- What the exercise asks
Below are lines of data, and only some are wanted. Please repeat exactly those from the line that has "neutral O vacancy" through the line that has "Q: What does ML-r²SCAN+rVV10".

↓↓↓

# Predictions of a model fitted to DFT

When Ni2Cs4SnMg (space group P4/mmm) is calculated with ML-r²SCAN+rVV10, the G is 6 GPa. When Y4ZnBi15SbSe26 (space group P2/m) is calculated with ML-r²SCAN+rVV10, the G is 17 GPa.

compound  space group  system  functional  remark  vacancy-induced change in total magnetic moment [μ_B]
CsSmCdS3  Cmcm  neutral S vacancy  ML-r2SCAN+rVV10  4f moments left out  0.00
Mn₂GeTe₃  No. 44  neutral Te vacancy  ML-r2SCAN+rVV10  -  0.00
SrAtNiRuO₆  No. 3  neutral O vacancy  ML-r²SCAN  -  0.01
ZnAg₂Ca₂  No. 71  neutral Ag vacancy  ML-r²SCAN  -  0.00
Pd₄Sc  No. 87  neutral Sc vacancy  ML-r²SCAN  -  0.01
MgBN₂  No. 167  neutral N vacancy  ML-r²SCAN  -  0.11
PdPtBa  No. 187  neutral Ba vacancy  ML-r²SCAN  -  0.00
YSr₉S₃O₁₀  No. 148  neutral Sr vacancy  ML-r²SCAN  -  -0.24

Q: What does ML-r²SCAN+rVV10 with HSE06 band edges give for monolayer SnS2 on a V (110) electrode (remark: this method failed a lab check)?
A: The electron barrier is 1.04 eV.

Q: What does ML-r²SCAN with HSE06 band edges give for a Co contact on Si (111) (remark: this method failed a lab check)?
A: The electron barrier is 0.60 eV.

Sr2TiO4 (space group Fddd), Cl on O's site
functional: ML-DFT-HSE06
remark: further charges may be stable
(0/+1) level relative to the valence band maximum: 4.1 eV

↑↑↑

- The answer
SrAtNiRuO₆  No. 3  neutral O vacancy  ML-r²SCAN  -  0.01
ZnAg₂Ca₂  No. 71  neutral Ag vacancy  ML-r²SCAN  -  0.00
Pd₄Sc  No. 87  neutral Sc vacancy  ML-r²SCAN  -  0.01
MgBN₂  No. 167  neutral N vacancy  ML-r²SCAN  -  0.11
PdPtBa  No. 187  neutral Ba vacancy  ML-r²SCAN  -  0.00
YSr₉S₃O₁₀  No. 148  neutral Sr vacancy  ML-r²SCAN  -  -0.24

Q: What does ML-r²SCAN+rVV10 with HSE06 band edges give for monolayer SnS2 on a V (110) electrode (remark: this method failed a lab check)?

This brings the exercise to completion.